Exercise aim: Output the line containing "interface 2.39 Å" and all subsequent lines of the listing below, copied exactly, with no other lines.

Data shown:
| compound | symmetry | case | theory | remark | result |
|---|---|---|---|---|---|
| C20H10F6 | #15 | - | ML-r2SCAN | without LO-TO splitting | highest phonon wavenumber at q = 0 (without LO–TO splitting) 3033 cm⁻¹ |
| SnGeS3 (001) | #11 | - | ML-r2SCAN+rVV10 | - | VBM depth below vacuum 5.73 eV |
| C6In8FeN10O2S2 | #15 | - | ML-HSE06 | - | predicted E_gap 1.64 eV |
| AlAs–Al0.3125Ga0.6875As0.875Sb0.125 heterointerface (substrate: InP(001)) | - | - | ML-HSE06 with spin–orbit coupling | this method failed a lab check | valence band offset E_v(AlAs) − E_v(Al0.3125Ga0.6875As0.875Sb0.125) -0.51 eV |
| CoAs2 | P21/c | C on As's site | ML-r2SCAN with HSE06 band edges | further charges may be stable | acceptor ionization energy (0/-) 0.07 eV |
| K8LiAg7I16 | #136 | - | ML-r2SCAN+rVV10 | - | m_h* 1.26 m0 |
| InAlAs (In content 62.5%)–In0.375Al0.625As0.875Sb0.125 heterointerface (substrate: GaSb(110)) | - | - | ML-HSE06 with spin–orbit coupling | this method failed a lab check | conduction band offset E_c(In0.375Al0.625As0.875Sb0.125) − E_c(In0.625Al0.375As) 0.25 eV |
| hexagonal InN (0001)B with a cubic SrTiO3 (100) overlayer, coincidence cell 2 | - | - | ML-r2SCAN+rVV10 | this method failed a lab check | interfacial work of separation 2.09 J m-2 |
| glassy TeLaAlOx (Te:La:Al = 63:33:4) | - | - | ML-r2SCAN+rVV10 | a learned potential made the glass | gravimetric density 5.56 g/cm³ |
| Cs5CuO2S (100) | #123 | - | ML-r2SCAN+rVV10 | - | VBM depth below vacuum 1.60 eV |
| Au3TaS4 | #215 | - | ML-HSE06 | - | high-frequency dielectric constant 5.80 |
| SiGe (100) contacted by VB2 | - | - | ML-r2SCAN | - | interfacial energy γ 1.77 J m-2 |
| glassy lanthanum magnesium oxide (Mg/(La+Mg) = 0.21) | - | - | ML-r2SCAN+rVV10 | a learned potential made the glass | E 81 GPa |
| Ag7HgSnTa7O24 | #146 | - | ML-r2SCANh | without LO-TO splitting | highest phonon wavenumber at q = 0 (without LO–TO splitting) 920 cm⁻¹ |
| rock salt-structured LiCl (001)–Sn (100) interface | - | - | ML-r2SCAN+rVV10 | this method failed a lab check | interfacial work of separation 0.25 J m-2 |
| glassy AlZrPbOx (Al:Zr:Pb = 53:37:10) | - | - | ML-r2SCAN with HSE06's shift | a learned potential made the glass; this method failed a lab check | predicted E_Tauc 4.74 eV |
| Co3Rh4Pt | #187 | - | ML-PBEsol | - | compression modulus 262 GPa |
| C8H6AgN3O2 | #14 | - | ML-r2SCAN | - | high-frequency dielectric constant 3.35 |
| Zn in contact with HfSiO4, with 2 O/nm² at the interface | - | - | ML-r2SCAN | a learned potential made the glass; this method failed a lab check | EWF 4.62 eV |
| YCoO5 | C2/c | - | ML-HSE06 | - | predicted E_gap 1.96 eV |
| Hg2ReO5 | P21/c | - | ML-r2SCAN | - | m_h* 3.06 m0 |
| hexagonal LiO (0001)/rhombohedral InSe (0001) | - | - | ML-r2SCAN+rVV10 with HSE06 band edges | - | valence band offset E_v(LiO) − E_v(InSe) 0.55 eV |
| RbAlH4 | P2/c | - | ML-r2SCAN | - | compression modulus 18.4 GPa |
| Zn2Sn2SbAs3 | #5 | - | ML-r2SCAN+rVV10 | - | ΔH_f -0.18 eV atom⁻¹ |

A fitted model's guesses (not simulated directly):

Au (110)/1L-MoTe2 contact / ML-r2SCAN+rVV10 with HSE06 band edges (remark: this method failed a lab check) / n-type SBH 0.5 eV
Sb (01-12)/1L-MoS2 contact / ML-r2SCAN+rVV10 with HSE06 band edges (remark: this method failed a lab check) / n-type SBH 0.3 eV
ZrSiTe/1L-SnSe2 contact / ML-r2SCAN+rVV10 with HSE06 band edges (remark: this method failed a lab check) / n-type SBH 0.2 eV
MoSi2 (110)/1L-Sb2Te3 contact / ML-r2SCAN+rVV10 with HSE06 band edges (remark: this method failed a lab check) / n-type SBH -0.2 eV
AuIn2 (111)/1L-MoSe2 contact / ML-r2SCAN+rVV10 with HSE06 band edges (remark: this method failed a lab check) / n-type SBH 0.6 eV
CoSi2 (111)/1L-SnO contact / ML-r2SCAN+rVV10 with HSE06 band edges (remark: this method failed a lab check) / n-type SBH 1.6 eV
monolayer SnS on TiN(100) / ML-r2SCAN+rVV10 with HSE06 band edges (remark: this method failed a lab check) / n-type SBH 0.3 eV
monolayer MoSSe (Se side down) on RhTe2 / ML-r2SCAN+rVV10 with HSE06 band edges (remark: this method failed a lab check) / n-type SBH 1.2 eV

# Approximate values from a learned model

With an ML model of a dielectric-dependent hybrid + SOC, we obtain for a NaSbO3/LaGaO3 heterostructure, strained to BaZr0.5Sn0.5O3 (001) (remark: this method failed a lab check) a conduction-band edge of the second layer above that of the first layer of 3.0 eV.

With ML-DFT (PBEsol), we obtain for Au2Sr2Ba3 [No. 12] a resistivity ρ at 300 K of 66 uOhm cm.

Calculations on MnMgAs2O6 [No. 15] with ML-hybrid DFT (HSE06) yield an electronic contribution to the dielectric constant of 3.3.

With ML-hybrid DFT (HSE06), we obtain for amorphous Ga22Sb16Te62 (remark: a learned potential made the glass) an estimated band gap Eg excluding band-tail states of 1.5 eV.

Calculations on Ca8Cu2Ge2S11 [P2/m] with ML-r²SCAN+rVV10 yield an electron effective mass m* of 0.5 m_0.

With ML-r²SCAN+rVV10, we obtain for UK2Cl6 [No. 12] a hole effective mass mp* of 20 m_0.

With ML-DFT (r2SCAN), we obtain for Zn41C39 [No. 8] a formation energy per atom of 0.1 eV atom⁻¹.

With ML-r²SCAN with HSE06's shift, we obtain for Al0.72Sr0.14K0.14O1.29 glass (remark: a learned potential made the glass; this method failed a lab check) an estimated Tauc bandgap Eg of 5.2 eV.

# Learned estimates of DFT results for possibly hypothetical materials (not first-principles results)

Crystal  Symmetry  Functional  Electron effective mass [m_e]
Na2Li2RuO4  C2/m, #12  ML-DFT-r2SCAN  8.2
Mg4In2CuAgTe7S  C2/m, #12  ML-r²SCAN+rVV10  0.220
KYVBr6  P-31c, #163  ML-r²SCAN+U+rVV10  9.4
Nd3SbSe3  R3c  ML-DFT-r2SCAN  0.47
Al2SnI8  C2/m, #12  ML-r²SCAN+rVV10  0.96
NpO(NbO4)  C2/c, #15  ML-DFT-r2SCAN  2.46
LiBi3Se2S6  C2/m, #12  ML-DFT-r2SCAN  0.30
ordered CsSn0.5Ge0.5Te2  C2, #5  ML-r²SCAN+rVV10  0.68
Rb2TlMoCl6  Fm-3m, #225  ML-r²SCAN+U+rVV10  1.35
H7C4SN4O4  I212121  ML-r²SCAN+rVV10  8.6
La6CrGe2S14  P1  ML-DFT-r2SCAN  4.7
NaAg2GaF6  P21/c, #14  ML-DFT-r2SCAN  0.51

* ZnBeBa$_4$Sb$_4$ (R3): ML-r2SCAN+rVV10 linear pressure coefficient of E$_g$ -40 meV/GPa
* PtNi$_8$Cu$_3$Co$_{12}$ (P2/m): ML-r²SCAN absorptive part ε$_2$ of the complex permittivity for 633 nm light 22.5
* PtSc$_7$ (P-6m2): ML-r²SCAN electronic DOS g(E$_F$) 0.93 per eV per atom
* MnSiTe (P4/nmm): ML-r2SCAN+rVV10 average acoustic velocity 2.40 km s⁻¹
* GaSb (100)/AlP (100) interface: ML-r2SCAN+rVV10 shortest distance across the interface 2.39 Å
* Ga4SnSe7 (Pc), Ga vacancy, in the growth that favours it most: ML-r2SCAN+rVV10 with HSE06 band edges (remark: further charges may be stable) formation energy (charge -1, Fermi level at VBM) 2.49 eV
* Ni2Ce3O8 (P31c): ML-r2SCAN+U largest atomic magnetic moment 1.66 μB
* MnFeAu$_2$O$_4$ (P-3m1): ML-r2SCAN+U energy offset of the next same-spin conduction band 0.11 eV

Response to the task:
* GaSb (100)/AlP (100) interface: ML-r2SCAN+rVV10 shortest distance across the interface 2.39 Å
* Ga4SnSe7 (Pc), Ga vacancy, in the growth that favours it most: ML-r2SCAN+rVV10 with HSE06 band edges (remark: further charges may be stable) formation energy (charge -1, Fermi level at VBM) 2.49 eV
* Ni2Ce3O8 (P31c): ML-r2SCAN+U largest atomic magnetic moment 1.66 μB
* MnFeAu$_2$O$_4$ (P-3m1): ML-r2SCAN+U energy offset of the next same-spin conduction band 0.11 eV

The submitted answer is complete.